- What the task asks: Count every line in the following listing that contains "functional", then report that count with nothing added.

- Exercise materials:
--------------------------------------------------
PbZn3Se2Te2 (Pmm2) (on the lattice of CdZn3Se2Te2) was studied in TASK (remark: doubtful), where its hole mass (harmonic mean over directions) equals 0.458 m_e. Within HSE06, Ba2SrTa2O8 (R-3m) (remark: doubtful) is found to have a hole mass (harmonic mean over directions) of 2.570 m_e. Sc2S2Se (R-3m) was studied in r²SCAN+D3(BJ), where its hole mass (harmonic mean over directions) equals 0.940 m_e, its shear modulus (Hill average) equals 22.61 GPa, its Young's modulus (Hill average) equals 57.19 GPa, its elastic constant C11 equals 120.0 GPa and its elastic constant C12 equals 32.00 GPa. Within SCC-DFTB+LJ (tight binding), C4H6 (C2/m) is found to have a hole mass (harmonic mean over directions) of 2.181 m_e. Mg2Al2S2Se3 (P-3m1) was studied in AK13, where its hole mass (harmonic mean over directions) equals 0.727 m_e. Within rSCAN, HfPbSi2O8 (P3) (remark: doubtful) is found to have a hole mass (harmonic mean over directions) of 3.437 m_e. GaAl3N4 (P-43m) was studied in GLLB-SC, where its hole mass (harmonic mean over directions) equals 0.679 m_e. ZnB2SiO6 (R-3) was studied in GAM (remark: doubtful), where its hole mass (harmonic mean over directions) equals 1.673 m_e.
Computed values

La4Zn4AlIn3 (Pm)
functional: WC
remark: doubtful: it includes the strain energy of another functional's geometry
ΔH_mix relative to LaZnAl (C2/m) and LaZnIn (C2/m): 3.598 meV/atom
--------------------------------------------------
- Answer to this exercise: 2